— WHAT YOU WILL DO —
The lines to be extracted run from the start of the listing through the line containing "Cu2CdGeTe2Se2 (space group"; copy them exactly and nothing else.

* * * *

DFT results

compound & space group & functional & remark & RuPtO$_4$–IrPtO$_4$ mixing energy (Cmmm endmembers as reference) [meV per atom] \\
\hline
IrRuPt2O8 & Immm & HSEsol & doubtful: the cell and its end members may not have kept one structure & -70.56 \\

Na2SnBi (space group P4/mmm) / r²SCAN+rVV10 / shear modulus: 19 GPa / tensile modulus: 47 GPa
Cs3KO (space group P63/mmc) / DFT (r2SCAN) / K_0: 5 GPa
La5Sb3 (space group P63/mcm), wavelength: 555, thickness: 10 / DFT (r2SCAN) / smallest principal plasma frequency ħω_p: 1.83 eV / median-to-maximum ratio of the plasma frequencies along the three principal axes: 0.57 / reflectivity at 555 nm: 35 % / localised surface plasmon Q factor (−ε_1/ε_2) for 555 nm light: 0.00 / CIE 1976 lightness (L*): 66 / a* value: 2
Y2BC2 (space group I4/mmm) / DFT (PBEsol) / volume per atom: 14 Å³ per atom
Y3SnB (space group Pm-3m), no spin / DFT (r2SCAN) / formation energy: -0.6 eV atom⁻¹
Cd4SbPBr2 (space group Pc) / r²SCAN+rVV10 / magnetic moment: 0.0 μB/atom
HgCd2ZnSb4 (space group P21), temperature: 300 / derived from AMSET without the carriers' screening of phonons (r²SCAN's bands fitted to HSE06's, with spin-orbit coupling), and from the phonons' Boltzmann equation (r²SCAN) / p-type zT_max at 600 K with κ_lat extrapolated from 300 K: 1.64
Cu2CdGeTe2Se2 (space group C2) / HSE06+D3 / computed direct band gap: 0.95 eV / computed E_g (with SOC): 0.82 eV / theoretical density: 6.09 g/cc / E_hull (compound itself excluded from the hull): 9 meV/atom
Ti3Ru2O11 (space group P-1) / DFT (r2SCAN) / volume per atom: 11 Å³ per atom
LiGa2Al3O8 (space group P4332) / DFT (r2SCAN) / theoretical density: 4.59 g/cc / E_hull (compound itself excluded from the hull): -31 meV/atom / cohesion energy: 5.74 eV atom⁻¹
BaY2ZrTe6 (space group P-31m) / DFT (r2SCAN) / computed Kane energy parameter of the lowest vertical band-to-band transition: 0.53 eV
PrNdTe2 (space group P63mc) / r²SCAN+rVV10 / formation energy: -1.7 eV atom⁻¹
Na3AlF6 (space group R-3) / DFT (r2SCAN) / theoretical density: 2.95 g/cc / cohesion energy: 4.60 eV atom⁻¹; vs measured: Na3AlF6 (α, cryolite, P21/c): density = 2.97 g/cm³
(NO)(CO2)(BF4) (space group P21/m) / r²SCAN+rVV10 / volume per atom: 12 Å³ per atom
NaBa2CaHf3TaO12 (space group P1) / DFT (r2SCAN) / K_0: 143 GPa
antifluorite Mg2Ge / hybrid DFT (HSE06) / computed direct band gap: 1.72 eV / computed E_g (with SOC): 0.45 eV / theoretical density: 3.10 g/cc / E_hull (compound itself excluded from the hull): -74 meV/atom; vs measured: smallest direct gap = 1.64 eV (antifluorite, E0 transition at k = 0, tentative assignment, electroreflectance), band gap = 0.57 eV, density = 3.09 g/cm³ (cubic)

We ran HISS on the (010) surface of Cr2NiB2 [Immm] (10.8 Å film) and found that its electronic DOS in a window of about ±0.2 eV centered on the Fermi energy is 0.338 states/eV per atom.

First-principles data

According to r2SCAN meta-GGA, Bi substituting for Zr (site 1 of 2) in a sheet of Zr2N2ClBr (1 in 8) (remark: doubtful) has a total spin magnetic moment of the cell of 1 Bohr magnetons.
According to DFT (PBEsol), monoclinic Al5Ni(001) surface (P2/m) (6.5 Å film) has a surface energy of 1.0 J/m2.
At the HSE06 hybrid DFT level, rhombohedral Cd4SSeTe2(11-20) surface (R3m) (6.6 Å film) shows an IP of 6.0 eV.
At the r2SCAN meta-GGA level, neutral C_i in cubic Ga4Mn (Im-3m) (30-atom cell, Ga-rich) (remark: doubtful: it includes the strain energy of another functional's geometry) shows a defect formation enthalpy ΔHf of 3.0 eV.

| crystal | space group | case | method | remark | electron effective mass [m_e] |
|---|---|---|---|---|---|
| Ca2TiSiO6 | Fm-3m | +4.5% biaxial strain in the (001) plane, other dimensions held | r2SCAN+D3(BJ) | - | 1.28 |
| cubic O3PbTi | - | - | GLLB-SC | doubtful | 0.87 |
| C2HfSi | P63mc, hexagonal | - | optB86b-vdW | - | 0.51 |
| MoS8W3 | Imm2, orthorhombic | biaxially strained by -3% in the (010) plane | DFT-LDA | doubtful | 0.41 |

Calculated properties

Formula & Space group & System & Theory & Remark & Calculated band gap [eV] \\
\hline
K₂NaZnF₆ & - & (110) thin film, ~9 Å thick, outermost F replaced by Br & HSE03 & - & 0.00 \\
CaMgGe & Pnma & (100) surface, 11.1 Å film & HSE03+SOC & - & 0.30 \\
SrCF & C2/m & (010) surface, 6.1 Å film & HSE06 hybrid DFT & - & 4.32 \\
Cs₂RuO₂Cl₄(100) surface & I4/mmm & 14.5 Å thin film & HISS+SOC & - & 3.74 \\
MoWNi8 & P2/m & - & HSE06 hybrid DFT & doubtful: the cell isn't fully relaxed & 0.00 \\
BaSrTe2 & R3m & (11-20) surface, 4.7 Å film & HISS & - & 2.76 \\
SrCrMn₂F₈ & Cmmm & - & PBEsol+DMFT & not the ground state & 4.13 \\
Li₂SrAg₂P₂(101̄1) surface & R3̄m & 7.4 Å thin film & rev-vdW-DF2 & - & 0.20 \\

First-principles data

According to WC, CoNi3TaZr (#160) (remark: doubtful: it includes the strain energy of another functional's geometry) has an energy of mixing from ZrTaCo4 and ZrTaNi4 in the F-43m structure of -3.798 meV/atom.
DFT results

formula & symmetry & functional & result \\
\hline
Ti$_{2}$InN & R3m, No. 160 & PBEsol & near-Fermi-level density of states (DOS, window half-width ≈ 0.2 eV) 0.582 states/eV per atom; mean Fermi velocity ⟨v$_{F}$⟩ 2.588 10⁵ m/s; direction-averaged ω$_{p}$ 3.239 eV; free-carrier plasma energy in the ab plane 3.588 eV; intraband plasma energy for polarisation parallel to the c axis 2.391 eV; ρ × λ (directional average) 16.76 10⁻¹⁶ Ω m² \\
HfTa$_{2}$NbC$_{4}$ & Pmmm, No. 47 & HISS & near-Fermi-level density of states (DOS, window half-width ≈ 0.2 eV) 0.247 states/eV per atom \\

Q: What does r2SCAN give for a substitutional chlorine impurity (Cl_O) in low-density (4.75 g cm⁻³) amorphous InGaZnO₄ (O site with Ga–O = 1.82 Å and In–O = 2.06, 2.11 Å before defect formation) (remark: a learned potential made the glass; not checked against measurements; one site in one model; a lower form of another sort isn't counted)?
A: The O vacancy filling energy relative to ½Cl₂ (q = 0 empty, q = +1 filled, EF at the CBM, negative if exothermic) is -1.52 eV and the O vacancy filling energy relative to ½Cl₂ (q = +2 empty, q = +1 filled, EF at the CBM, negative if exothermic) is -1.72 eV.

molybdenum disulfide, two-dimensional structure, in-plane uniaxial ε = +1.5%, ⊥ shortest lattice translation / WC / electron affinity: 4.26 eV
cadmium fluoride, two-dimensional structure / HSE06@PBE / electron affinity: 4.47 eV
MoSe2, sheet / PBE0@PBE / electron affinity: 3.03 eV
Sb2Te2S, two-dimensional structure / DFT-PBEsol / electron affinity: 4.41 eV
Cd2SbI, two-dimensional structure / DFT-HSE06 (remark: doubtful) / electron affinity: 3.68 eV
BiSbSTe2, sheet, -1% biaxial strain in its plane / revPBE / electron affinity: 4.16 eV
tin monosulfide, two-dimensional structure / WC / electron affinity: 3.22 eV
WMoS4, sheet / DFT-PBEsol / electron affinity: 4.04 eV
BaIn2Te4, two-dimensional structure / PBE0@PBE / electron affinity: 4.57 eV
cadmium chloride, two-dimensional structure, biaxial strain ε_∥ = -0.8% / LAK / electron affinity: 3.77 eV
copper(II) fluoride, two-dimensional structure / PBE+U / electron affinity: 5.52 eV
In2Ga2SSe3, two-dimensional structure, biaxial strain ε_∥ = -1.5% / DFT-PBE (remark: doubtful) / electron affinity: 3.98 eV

* * * *

— RESPONSE TO THIS TASK —
DFT results

compound & space group & functional & remark & RuPtO$_4$–IrPtO$_4$ mixing energy (Cmmm endmembers as reference) [meV per atom] \\
\hline
IrRuPt2O8 & Immm & HSEsol & doubtful: the cell and its end members may not have kept one structure & -70.56 \\

Na2SnBi (space group P4/mmm) / r²SCAN+rVV10 / shear modulus: 19 GPa / tensile modulus: 47 GPa
Cs3KO (space group P63/mmc) / DFT (r2SCAN) / K_0: 5 GPa
La5Sb3 (space group P63/mcm), wavelength: 555, thickness: 10 / DFT (r2SCAN) / smallest principal plasma frequency ħω_p: 1.83 eV / median-to-maximum ratio of the plasma frequencies along the three principal axes: 0.57 / reflectivity at 555 nm: 35 % / localised surface plasmon Q factor (−ε_1/ε_2) for 555 nm light: 0.00 / CIE 1976 lightness (L*): 66 / a* value: 2
Y2BC2 (space group I4/mmm) / DFT (PBEsol) / volume per atom: 14 Å³ per atom
Y3SnB (space group Pm-3m), no spin / DFT (r2SCAN) / formation energy: -0.6 eV atom⁻¹
Cd4SbPBr2 (space group Pc) / r²SCAN+rVV10 / magnetic moment: 0.0 μB/atom
HgCd2ZnSb4 (space group P21), temperature: 300 / derived from AMSET without the carriers' screening of phonons (r²SCAN's bands fitted to HSE06's, with spin-orbit coupling), and from the phonons' Boltzmann equation (r²SCAN) / p-type zT_max at 600 K with κ_lat extrapolated from 300 K: 1.64
Cu2CdGeTe2Se2 (space group C2) / HSE06+D3 / computed direct band gap: 0.95 eV / computed E_g (with SOC): 0.82 eV / theoretical density: 6.09 g/cc / E_hull (compound itself excluded from the hull): 9 meV/atom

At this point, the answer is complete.